Activity:
Answer with one number only: how many lines in this material contain the word "intermetallic"?

Provided records:

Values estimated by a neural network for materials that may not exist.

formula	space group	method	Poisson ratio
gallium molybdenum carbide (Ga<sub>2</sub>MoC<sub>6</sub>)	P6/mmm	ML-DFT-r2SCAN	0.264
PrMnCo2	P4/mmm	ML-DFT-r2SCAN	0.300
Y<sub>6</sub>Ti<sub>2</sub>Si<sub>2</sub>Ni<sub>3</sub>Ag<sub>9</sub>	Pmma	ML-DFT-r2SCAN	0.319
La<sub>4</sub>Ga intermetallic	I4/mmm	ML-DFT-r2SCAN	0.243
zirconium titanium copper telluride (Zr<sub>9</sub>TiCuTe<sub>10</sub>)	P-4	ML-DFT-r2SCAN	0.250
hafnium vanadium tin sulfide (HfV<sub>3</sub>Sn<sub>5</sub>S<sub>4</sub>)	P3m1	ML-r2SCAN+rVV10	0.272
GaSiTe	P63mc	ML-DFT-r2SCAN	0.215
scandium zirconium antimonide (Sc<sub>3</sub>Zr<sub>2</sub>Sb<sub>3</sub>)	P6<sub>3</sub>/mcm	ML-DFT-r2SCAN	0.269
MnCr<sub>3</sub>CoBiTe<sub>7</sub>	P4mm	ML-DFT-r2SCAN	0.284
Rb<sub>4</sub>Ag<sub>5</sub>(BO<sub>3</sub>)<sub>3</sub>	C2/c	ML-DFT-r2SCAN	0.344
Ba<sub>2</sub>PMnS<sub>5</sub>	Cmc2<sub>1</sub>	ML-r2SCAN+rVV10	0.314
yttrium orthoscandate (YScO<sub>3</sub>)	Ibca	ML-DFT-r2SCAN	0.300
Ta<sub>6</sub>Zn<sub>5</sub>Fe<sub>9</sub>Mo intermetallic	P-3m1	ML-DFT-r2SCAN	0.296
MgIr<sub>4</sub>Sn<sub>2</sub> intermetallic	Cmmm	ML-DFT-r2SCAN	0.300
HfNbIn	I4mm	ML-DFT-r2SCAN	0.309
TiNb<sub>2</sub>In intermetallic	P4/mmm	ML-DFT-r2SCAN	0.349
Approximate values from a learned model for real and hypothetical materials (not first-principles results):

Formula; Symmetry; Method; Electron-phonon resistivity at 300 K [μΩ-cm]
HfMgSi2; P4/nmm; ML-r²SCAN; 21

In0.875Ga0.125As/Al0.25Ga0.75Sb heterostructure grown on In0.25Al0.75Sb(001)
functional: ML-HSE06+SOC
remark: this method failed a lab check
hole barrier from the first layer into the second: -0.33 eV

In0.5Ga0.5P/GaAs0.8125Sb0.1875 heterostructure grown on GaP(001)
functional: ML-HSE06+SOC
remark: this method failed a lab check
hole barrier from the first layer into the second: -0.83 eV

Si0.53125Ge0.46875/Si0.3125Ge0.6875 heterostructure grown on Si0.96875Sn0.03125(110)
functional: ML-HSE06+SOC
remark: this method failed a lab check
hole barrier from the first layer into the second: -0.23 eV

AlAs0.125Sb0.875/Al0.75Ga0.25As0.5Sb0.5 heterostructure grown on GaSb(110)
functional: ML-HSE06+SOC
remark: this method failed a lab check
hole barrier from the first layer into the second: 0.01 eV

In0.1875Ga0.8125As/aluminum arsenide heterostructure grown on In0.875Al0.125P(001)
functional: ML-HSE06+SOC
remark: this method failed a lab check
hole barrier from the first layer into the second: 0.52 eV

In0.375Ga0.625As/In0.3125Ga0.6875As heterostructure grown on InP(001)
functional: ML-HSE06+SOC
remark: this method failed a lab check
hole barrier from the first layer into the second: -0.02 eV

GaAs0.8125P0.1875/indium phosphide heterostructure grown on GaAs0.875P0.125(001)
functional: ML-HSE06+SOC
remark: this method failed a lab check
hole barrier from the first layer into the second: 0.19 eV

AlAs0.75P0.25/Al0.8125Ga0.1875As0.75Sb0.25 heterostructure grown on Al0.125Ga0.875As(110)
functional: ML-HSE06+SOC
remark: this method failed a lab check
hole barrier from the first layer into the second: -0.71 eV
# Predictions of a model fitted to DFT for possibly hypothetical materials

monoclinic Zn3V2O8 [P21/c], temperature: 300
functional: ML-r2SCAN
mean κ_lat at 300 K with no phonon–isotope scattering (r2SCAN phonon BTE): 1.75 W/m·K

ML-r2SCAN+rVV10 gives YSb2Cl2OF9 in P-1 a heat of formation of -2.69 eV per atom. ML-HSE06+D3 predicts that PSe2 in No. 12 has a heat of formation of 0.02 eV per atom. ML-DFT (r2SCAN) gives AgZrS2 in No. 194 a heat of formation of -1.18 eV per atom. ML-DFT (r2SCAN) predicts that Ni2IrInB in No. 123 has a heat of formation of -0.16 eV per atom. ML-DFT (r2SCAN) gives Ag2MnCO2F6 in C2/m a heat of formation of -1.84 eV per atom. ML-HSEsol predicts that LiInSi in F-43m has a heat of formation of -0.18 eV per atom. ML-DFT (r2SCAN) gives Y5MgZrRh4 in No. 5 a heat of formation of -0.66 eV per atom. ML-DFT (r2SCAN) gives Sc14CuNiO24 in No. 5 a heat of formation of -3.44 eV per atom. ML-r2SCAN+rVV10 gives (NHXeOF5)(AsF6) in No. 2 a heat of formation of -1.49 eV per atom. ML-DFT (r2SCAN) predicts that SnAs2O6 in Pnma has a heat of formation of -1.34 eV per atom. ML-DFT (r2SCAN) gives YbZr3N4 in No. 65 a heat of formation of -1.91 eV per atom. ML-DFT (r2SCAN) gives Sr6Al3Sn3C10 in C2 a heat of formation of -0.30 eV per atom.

Problem solution:
4